### TASK TO COMPLETE
Could you write out, word for word, each line from the one containing "functional: ML-r²SCAN" to the last line of the data below, both included and nothing more?

### RECORDED DATA
_ _ _ _
Output of a DFT surrogate (not calculations)

RbNpNb2O8 (space group No. 12)
functional: ML-r²SCAN
ΔE to next CB (same spin): 0.19 eV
_ _ _ _
### SOLUTION FOR THIS PROBLEM
functional: ML-r²SCAN
ΔE to next CB (same spin): 0.19 eV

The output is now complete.